- **TASK STATEMENT**: Within the listing below, show every line that contains the word "vacancy".
______________________________
Calculated properties

GaBiO4 [Cmmm]; GGA-PBEsol; computed largest energy gap near the Fermi level 1.624 eV
La2TeH4 [R-3m], neutral Te vacancy, 49-atom cell; HSE; computed largest energy gap near the Fermi level 1.749 eV; computed energy gap between occupied and unoccupied states 0.756 eV
AlSeO4F [P-1, triclinic], neutral interstitial F, cell size N_atoms = 28; WC (remark: doubtful); computed largest energy gap near the Fermi level 2.384 eV
NiWO4 [P2/c], Fe substituting for Ni, 1 in 4; r²SCAN; computed largest energy gap near the Fermi level 1.277 eV; computed energy gap between occupied and unoccupied states 0.000 eV [observed: undoped NiWO4 (wolframite, P2/c): band gap = 2.97 eV]
MgO8Cl2 [P2_1/c, monoclinic], neutral O vacancy (site 1 of 4), cell size N_atoms = 44; HSE; computed largest energy gap near the Fermi level 6.934 eV; computed energy gap between occupied and unoccupied states 6.934 eV
Sc3In3Ga2N8 [P2/m, monoclinic], Ga-site Sn (site 2 of 2), 1/4 substitution; GGA-PBEsol; computed largest energy gap near the Fermi level 0.853 eV; computed energy gap between occupied and unoccupied states 0.000 eV
ScIn2N3 [P3m1], neutral Sc-on-In antisite (site 1 of 2), 24-atom cell; TM; computed largest energy gap near the Fermi level 0.951 eV; computed energy gap between occupied and unoccupied states 0.951 eV
Bi3InTe6 [Cmc21], neutral Bi vacancy (site 1 of 2), 40-atom cell; DFT-LDA; computed largest energy gap near the Fermi level 0.388 eV; computed energy gap between occupied and unoccupied states 0.000 eV
NaC [Immm, orthorhombic], Na-site Mg, 1/16 substitution; HSE; computed largest energy gap near the Fermi level 4.364 eV; computed energy gap between occupied and unoccupied states 0.000 eV
AuOCl [R-3, rhombohedral]; optB88-vdW; computed largest energy gap near the Fermi level 0.974 eV; computed energy gap between occupied and unoccupied states 0.974 eV
MgCd2SSe2 [Cm, monoclinic], Se-site Te (site 4 of 4), 1/12 substitution; HSE; computed largest energy gap near the Fermi level 2.122 eV; computed energy gap between occupied and unoccupied states 2.122 eV
LiCaCl3 [R3c, rhombohedral], Ca-site Y, 1/6 substitution; HSE; computed largest energy gap near the Fermi level 5.772 eV; computed energy gap between occupied and unoccupied states 1.198 eV; net spin magnetic moment per cell 1 Bohr magnetons; maximum spin magnetic moment on a single atom 0.527 Bohr magnetons
Cd2HgZn3Te6 [Pm], neutral Te vacancy (site 6 of 6), 24-atom cell; HSE; computed largest energy gap near the Fermi level 1.722 eV; computed energy gap between occupied and unoccupied states 1.722 eV
Mg3Cd3Zn2O8 [C2/m, monoclinic]; r²SCAN; computed largest energy gap near the Fermi level 1.724 eV; computed energy gap between occupied and unoccupied states 1.724 eV
LiBaSb [P63/mmc]; PBEsol+D3(BJ); computed largest energy gap near the Fermi level 0.701 eV; computed energy gap between occupied and unoccupied states 0.701 eV
In2AlP3 [Pm, monoclinic]; rVV10; computed largest energy gap near the Fermi level 1.115 eV; computed energy gap between occupied and unoccupied states 1.115 eV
______________________________
- **ANSWER**:
La2TeH4 [R-3m], neutral Te vacancy, 49-atom cell; HSE; computed largest energy gap near the Fermi level 1.749 eV; computed energy gap between occupied and unoccupied states 0.756 eV
MgO8Cl2 [P2_1/c, monoclinic], neutral O vacancy (site 1 of 4), cell size N_atoms = 44; HSE; computed largest energy gap near the Fermi level 6.934 eV; computed energy gap between occupied and unoccupied states 6.934 eV
Bi3InTe6 [Cmc21], neutral Bi vacancy (site 1 of 2), 40-atom cell; DFT-LDA; computed largest energy gap near the Fermi level 0.388 eV; computed energy gap between occupied and unoccupied states 0.000 eV
Cd2HgZn3Te6 [Pm], neutral Te vacancy (site 6 of 6), 24-atom cell; HSE; computed largest energy gap near the Fermi level 1.722 eV; computed energy gap between occupied and unoccupied states 1.722 eV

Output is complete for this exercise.